**What to produce**
Repeat word for word every line of the data below, from the first through the line containing "of elasticity in", and stop there.

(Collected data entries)
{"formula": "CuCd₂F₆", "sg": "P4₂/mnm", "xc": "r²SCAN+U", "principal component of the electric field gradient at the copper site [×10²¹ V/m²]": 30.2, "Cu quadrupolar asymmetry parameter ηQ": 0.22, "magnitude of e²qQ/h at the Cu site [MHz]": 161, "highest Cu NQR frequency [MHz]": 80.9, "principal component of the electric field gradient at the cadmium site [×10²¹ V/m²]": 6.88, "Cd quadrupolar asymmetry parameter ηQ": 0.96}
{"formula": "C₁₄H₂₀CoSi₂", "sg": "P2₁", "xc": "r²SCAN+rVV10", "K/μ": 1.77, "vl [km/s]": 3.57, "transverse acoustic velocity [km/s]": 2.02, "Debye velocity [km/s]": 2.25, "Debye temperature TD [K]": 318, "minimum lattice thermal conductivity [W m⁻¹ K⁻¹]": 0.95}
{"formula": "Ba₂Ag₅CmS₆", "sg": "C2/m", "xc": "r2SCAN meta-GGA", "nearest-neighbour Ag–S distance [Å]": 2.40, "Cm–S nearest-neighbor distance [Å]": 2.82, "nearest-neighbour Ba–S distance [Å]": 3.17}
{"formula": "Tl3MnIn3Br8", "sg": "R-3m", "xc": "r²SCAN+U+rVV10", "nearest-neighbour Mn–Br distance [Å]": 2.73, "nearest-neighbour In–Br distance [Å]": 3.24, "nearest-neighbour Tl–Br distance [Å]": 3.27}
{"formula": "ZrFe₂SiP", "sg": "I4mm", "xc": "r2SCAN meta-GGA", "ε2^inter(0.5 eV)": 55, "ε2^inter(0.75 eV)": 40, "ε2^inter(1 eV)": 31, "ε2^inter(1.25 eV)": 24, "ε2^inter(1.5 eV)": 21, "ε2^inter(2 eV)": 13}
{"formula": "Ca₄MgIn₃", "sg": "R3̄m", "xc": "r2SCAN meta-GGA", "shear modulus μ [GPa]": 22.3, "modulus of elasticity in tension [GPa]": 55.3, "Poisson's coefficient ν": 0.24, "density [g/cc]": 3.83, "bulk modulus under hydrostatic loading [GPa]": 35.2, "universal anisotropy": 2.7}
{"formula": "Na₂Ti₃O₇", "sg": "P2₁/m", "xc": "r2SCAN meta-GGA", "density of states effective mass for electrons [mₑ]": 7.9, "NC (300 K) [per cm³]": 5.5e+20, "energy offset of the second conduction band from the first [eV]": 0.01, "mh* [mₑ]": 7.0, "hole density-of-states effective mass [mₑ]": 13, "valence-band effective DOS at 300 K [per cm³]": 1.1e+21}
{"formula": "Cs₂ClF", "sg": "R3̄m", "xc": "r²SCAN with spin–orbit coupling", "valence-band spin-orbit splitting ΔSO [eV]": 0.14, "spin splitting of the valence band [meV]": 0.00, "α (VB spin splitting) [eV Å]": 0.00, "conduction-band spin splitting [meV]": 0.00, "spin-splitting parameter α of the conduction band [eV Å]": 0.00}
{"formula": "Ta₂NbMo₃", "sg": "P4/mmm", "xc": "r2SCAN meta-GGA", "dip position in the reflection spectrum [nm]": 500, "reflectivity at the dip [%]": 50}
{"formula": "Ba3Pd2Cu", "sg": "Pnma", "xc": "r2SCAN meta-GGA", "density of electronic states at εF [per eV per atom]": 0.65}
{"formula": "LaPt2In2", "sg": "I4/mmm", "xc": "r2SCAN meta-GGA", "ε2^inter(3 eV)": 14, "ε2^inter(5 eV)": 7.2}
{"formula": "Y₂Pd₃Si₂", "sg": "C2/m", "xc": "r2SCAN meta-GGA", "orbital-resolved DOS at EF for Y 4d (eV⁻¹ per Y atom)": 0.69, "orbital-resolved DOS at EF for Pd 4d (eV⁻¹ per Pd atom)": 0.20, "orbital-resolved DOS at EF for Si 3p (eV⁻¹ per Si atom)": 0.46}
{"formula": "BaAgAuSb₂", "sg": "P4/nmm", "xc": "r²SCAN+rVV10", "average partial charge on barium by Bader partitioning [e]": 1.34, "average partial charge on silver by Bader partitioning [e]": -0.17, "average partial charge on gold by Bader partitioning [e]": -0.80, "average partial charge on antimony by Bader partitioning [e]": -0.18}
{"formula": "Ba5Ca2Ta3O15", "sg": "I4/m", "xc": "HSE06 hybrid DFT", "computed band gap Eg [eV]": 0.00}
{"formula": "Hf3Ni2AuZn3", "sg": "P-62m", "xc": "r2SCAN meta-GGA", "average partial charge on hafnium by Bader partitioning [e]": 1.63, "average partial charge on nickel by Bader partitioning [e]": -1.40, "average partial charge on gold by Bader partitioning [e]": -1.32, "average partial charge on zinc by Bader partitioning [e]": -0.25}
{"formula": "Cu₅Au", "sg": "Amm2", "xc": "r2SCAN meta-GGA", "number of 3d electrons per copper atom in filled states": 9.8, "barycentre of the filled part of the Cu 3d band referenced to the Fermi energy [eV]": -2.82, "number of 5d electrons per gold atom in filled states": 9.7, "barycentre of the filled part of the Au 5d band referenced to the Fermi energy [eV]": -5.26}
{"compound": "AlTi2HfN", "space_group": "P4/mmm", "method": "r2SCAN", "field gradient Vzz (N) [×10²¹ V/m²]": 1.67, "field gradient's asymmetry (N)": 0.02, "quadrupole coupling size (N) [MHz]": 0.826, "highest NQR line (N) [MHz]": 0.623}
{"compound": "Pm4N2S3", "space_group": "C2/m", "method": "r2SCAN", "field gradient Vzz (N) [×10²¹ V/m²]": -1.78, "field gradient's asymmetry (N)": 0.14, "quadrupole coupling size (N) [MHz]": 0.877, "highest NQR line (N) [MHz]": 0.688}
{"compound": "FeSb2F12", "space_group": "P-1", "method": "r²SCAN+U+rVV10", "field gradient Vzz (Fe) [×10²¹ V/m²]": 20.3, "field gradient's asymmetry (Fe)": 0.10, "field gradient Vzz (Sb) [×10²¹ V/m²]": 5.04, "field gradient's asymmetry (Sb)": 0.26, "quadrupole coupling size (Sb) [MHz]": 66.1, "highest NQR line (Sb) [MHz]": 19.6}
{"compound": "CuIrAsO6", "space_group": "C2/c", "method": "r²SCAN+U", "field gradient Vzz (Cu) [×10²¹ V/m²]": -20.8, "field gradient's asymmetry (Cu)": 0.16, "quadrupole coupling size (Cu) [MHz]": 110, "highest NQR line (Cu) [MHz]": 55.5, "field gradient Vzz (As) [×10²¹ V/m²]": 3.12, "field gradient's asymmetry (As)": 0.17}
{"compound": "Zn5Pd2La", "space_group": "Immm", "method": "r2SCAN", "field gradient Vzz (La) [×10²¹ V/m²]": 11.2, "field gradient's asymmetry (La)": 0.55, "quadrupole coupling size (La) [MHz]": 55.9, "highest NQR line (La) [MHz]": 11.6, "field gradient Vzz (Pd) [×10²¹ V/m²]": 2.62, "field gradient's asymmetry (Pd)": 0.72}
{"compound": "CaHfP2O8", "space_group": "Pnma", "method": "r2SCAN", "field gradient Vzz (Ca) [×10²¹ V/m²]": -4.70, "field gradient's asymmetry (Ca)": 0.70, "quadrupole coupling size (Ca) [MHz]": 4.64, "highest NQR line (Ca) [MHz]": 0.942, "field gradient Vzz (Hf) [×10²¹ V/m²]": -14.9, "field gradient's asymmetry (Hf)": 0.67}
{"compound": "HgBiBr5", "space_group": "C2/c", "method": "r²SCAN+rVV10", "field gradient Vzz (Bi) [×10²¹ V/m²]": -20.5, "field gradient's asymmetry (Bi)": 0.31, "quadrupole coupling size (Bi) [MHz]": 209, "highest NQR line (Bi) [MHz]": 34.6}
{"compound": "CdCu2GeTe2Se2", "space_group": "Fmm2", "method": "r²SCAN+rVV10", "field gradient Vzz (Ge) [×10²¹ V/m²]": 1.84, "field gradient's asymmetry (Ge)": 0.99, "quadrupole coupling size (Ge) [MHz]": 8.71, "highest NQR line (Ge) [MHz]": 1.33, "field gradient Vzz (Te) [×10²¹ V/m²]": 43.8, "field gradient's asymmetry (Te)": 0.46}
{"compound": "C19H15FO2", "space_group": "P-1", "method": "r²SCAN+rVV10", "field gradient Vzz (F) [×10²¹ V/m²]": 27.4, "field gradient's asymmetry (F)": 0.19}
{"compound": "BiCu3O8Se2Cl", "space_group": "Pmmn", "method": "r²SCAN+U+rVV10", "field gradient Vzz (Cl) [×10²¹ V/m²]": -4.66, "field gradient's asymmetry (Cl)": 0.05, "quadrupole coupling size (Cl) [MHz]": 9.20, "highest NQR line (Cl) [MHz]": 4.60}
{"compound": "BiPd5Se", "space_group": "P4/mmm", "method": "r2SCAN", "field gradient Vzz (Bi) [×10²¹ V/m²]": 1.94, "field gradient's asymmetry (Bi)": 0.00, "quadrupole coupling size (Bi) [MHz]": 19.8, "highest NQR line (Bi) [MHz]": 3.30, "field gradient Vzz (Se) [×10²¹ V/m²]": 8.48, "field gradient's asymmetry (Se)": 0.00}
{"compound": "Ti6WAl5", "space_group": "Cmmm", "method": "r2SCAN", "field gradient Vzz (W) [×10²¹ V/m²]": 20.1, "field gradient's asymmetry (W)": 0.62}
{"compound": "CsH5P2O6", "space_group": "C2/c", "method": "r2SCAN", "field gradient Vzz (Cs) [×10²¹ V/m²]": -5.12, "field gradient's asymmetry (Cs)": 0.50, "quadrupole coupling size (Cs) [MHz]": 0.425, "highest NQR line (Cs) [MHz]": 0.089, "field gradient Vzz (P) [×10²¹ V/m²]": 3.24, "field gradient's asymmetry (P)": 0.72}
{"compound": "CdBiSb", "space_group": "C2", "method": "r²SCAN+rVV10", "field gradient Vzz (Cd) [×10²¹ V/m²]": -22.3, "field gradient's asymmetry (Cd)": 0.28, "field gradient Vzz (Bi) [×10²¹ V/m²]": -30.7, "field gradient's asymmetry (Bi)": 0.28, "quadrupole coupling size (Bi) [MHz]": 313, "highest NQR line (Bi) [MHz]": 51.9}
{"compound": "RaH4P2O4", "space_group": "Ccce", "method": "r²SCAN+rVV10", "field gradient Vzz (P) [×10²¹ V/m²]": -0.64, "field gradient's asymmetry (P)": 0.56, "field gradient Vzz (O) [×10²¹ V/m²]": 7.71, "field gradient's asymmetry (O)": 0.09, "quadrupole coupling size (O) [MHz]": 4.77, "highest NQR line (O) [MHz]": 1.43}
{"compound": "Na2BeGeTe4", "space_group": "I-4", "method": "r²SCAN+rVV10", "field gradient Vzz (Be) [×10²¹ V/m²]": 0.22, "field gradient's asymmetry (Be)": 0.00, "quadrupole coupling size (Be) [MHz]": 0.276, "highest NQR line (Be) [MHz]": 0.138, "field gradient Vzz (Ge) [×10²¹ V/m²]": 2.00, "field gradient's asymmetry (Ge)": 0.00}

**Exercise output**
{"formula": "CuCd₂F₆", "sg": "P4₂/mnm", "xc": "r²SCAN+U", "principal component of the electric field gradient at the copper site [×10²¹ V/m²]": 30.2, "Cu quadrupolar asymmetry parameter ηQ": 0.22, "magnitude of e²qQ/h at the Cu site [MHz]": 161, "highest Cu NQR frequency [MHz]": 80.9, "principal component of the electric field gradient at the cadmium site [×10²¹ V/m²]": 6.88, "Cd quadrupolar asymmetry parameter ηQ": 0.96}
{"formula": "C₁₄H₂₀CoSi₂", "sg": "P2₁", "xc": "r²SCAN+rVV10", "K/μ": 1.77, "vl [km/s]": 3.57, "transverse acoustic velocity [km/s]": 2.02, "Debye velocity [km/s]": 2.25, "Debye temperature TD [K]": 318, "minimum lattice thermal conductivity [W m⁻¹ K⁻¹]": 0.95}
{"formula": "Ba₂Ag₅CmS₆", "sg": "C2/m", "xc": "r2SCAN meta-GGA", "nearest-neighbour Ag–S distance [Å]": 2.40, "Cm–S nearest-neighbor distance [Å]": 2.82, "nearest-neighbour Ba–S distance [Å]": 3.17}
{"formula": "Tl3MnIn3Br8", "sg": "R-3m", "xc": "r²SCAN+U+rVV10", "nearest-neighbour Mn–Br distance [Å]": 2.73, "nearest-neighbour In–Br distance [Å]": 3.24, "nearest-neighbour Tl–Br distance [Å]": 3.27}
{"formula": "ZrFe₂SiP", "sg": "I4mm", "xc": "r2SCAN meta-GGA", "ε2^inter(0.5 eV)": 55, "ε2^inter(0.75 eV)": 40, "ε2^inter(1 eV)": 31, "ε2^inter(1.25 eV)": 24, "ε2^inter(1.5 eV)": 21, "ε2^inter(2 eV)": 13}
{"formula": "Ca₄MgIn₃", "sg": "R3̄m", "xc": "r2SCAN meta-GGA", "shear modulus μ [GPa]": 22.3, "modulus of elasticity in tension [GPa]": 55.3, "Poisson's coefficient ν": 0.24, "density [g/cc]": 3.83, "bulk modulus under hydrostatic loading [GPa]": 35.2, "universal anisotropy": 2.7}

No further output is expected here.